Aim of the exercise: Only an exact copy of every record counts as an answer.
== Record set ==
formula  space group  theory  remark  result
Ca4Mg3H14 (calcium magnesium hydride)  P-62m  DFT-r2SCAN  signs depend on the cell's orientation  r11 (electronic contribution) 0.16 pm/V
27R-SiC  -  DFT-r2SCAN  signs depend on the cell's orientation  r51 (electronic contribution) 0.52 pm/V; r13 (electronic contribution) 0.54 pm/V; r33 (electronic contribution) -0.82 pm/V; r22 (electronic contribution) -0.08 pm/V
Mg2MoO7Se  P21  DFT-r2SCAN  signs depend on the cell's orientation  r52 (electronic contribution) 0.02 pm/V; r12 (electronic contribution) -0.35 pm/V; r32 (electronic contribution) -0.12 pm/V; r61 (electronic contribution) -0.35 pm/V; r41 (electronic contribution) 0.02 pm/V; r63 (electronic contribution) 0.01 pm/V
YAuSe2 (yttrium gold selenide)  Pmn21  r2SCAN and r2SCAN+rVV10  signs depend on the cell's orientation  r23 (electronic contribution) -1.14 pm/V; r42 (electronic contribution) -1.26 pm/V; r13 (electronic contribution) -0.80 pm/V; r33 (electronic contribution) -0.81 pm/V; r51 (electronic contribution) -0.73 pm/V
Al4SnO7 (aluminum tin oxide)  Pmn21  DFT-r2SCAN  signs depend on the cell's orientation  r33 (electronic contribution) 0.28 pm/V; r42 (electronic contribution) -0.15 pm/V; r13 (electronic contribution) -0.05 pm/V; r51 (electronic contribution) -0.05 pm/V; r23 (electronic contribution) -0.14 pm/V
BaTaNbS6 (barium tantalum niobium sulfide)  P3  r2SCAN and r2SCAN+rVV10  signs depend on the cell's orientation  r33 (electronic contribution) 1.90 pm/V; r11 (electronic contribution) 1.42 pm/V; r51 (electronic contribution) 1.17 pm/V; r13 (electronic contribution) 0.73 pm/V; r22 (electronic contribution) 0.46 pm/V; r41 (electronic contribution) 0.00 pm/V
AlCdSbSe  R3m  r2SCAN and r2SCAN+rVV10  signs depend on the cell's orientation  r51 (electronic contribution) -2.56 pm/V; r22 (electronic contribution) -2.77 pm/V; r13 (electronic contribution) -2.58 pm/V; r33 (electronic contribution) 2.36 pm/V
CuBeGaSe3 (copper beryllium gallium selenide)  Cm  DFT-r2SCAN  signs depend on the cell's orientation  r33 (electronic contribution) -2.23 pm/V; r11 (electronic contribution) 1.66 pm/V; r31 (electronic contribution) -1.43 pm/V; r53 (electronic contribution) -1.46 pm/V; r21 (electronic contribution) -1.15 pm/V; r62 (electronic contribution) -1.09 pm/V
===
Answer box:
formula  space group  theory  remark  result
Ca4Mg3H14 (calcium magnesium hydride)  P-62m  DFT-r2SCAN  signs depend on the cell's orientation  r11 (electronic contribution) 0.16 pm/V
27R-SiC  -  DFT-r2SCAN  signs depend on the cell's orientation  r51 (electronic contribution) 0.52 pm/V; r13 (electronic contribution) 0.54 pm/V; r33 (electronic contribution) -0.82 pm/V; r22 (electronic contribution) -0.08 pm/V
Mg2MoO7Se  P21  DFT-r2SCAN  signs depend on the cell's orientation  r52 (electronic contribution) 0.02 pm/V; r12 (electronic contribution) -0.35 pm/V; r32 (electronic contribution) -0.12 pm/V; r61 (electronic contribution) -0.35 pm/V; r41 (electronic contribution) 0.02 pm/V; r63 (electronic contribution) 0.01 pm/V
YAuSe2 (yttrium gold selenide)  Pmn21  r2SCAN and r2SCAN+rVV10  signs depend on the cell's orientation  r23 (electronic contribution) -1.14 pm/V; r42 (electronic contribution) -1.26 pm/V; r13 (electronic contribution) -0.80 pm/V; r33 (electronic contribution) -0.81 pm/V; r51 (electronic contribution) -0.73 pm/V
Al4SnO7 (aluminum tin oxide)  Pmn21  DFT-r2SCAN  signs depend on the cell's orientation  r33 (electronic contribution) 0.28 pm/V; r42 (electronic contribution) -0.15 pm/V; r13 (electronic contribution) -0.05 pm/V; r51 (electronic contribution) -0.05 pm/V; r23 (electronic contribution) -0.14 pm/V
BaTaNbS6 (barium tantalum niobium sulfide)  P3  r2SCAN and r2SCAN+rVV10  signs depend on the cell's orientation  r33 (electronic contribution) 1.90 pm/V; r11 (electronic contribution) 1.42 pm/V; r51 (electronic contribution) 1.17 pm/V; r13 (electronic contribution) 0.73 pm/V; r22 (electronic contribution) 0.46 pm/V; r41 (electronic contribution) 0.00 pm/V
AlCdSbSe  R3m  r2SCAN and r2SCAN+rVV10  signs depend on the cell's orientation  r51 (electronic contribution) -2.56 pm/V; r22 (electronic contribution) -2.77 pm/V; r13 (electronic contribution) -2.58 pm/V; r33 (electronic contribution) 2.36 pm/V
CuBeGaSe3 (copper beryllium gallium selenide)  Cm  DFT-r2SCAN  signs depend on the cell's orientation  r33 (electronic contribution) -2.23 pm/V; r11 (electronic contribution) 1.66 pm/V; r31 (electronic contribution) -1.43 pm/V; r53 (electronic contribution) -1.46 pm/V; r21 (electronic contribution) -1.15 pm/V; r62 (electronic contribution) -1.09 pm/V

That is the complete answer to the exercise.